__Required work__:
Among the entries below, only the lines starting at the one with "-8 meV per atom |" and ending at the one with "37 meV per atom |", both included, are to be printed exactly.

__Data supplied__:
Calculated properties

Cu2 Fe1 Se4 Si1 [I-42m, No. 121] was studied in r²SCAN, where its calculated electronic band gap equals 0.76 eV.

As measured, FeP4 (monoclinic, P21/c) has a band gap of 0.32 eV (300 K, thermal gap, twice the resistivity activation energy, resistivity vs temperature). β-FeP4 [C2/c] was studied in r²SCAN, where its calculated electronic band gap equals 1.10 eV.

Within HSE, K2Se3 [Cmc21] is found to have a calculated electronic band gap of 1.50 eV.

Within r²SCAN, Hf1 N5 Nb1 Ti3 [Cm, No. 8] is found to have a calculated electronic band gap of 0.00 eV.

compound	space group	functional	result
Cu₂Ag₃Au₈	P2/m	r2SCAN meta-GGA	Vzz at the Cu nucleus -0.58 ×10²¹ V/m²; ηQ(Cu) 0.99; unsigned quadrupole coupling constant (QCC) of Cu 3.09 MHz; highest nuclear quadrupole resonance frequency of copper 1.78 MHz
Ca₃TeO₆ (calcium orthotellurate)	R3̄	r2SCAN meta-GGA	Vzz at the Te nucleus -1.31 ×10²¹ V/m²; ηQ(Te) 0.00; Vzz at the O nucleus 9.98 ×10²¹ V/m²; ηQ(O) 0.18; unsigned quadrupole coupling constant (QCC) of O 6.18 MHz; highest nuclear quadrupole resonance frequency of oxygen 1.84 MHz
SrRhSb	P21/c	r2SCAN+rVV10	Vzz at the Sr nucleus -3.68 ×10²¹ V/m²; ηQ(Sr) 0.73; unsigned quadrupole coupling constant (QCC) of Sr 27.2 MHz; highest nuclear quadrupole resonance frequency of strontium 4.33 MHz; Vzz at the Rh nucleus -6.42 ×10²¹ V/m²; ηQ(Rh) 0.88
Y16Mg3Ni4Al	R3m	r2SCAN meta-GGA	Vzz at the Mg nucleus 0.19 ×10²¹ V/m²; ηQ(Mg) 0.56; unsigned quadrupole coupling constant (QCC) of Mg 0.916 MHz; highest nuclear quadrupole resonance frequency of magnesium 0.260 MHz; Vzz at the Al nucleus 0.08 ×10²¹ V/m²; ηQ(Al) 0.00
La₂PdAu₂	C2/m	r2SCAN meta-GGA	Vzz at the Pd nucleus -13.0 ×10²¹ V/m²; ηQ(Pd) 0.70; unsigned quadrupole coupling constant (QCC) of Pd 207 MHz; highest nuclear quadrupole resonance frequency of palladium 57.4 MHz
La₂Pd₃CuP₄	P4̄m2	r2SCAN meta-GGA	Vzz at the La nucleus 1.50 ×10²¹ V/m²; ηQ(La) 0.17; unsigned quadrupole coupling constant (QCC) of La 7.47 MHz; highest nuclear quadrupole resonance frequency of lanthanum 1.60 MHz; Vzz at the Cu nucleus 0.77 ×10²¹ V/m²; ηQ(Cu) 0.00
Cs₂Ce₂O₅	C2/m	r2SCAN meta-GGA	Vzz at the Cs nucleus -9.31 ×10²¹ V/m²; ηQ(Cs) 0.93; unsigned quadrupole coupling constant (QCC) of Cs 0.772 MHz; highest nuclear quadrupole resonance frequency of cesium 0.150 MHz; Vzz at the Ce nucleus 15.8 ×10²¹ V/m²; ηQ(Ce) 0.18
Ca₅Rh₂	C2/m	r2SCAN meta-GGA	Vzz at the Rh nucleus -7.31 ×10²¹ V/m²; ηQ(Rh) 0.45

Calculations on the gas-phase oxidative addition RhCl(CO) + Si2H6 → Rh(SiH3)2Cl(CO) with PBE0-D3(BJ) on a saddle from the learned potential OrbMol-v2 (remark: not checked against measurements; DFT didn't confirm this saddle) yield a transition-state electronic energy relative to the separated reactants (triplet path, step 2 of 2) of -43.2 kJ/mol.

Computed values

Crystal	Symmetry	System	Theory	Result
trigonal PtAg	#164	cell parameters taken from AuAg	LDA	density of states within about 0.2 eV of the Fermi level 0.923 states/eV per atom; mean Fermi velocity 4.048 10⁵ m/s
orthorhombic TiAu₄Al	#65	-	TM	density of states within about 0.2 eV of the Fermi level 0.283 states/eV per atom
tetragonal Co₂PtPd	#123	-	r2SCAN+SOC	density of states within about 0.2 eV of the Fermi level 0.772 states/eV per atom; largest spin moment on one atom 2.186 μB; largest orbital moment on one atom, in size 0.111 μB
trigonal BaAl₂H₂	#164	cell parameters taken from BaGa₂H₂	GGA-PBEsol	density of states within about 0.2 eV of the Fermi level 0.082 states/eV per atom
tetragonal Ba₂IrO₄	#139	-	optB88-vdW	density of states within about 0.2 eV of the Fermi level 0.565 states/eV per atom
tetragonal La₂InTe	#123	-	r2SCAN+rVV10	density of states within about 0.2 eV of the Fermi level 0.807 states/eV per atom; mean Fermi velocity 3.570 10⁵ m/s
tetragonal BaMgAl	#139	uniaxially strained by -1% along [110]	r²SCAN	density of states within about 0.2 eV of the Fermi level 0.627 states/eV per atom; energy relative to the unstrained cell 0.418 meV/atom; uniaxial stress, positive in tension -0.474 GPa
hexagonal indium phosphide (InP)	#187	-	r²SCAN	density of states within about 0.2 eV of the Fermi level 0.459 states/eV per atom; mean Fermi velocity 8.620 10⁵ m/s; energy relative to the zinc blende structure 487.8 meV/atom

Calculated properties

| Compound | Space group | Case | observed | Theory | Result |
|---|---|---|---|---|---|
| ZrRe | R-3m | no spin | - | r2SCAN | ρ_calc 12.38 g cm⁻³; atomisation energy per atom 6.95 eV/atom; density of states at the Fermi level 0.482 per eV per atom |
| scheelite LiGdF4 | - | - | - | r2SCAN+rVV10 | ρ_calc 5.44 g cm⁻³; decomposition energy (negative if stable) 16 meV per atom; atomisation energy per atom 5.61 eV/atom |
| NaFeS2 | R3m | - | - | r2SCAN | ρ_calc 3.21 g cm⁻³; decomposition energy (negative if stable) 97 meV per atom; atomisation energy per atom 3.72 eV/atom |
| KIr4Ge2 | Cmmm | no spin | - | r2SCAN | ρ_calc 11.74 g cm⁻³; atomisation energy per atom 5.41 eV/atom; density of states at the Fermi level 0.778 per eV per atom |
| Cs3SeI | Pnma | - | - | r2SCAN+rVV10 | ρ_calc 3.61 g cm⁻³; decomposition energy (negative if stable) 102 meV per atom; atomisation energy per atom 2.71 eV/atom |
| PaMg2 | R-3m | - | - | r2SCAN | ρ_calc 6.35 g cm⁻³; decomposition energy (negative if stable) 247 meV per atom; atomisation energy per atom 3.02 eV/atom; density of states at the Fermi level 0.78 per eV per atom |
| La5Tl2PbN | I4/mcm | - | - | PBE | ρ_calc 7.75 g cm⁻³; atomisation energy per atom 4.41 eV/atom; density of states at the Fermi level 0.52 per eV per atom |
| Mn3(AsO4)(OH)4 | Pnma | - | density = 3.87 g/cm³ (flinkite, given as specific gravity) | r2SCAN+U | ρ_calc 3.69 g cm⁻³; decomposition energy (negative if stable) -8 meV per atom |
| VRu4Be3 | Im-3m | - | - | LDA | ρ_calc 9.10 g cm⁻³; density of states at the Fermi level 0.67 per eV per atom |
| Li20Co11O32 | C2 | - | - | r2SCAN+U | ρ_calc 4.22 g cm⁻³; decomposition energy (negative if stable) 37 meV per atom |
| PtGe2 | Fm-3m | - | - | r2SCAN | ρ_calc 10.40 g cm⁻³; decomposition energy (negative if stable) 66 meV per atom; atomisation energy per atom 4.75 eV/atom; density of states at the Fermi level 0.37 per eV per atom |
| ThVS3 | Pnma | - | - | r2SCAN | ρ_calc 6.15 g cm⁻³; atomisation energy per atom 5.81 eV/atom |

__Solved exercise__:
| Mn3(AsO4)(OH)4 | Pnma | - | density = 3.87 g/cm³ (flinkite, given as specific gravity) | r2SCAN+U | ρ_calc 3.69 g cm⁻³; decomposition energy (negative if stable) -8 meV per atom |
| VRu4Be3 | Im-3m | - | - | LDA | ρ_calc 9.10 g cm⁻³; density of states at the Fermi level 0.67 per eV per atom |
| Li20Co11O32 | C2 | - | - | r2SCAN+U | ρ_calc 4.22 g cm⁻³; decomposition energy (negative if stable) 37 meV per atom |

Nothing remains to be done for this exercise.